### TASK ITEM
Go through the records line by line from the top and repeat each one exactly, ending with the line that contains "[ML-r2SCAN] a-SiO₂ with a Fe₃Mo".

[Stored data entries]
________________________________________
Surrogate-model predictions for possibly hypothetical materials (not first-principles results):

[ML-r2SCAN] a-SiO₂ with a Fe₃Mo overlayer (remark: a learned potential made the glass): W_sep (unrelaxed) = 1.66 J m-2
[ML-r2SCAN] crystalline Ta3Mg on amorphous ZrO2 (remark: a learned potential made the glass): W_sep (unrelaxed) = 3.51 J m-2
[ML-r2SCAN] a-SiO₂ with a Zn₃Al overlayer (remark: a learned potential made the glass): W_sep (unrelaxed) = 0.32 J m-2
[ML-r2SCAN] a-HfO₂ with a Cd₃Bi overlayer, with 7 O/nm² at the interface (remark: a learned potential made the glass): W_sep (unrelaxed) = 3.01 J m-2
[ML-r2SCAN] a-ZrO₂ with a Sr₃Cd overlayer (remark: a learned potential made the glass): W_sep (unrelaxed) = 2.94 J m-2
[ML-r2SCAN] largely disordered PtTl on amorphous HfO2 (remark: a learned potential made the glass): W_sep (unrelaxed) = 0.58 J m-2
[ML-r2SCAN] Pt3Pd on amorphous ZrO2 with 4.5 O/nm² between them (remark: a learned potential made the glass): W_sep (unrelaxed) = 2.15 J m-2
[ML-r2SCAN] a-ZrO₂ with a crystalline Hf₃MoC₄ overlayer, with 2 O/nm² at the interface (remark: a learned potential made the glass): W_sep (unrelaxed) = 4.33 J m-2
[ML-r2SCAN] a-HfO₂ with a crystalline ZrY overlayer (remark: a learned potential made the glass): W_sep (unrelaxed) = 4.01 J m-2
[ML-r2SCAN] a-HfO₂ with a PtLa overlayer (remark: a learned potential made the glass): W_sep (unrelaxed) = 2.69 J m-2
________________________________________
### YOUR SOLUTION
Surrogate-model predictions for possibly hypothetical materials (not first-principles results):

[ML-r2SCAN] a-SiO₂ with a Fe₃Mo overlayer (remark: a learned potential made the glass): W_sep (unrelaxed) = 1.66 J m-2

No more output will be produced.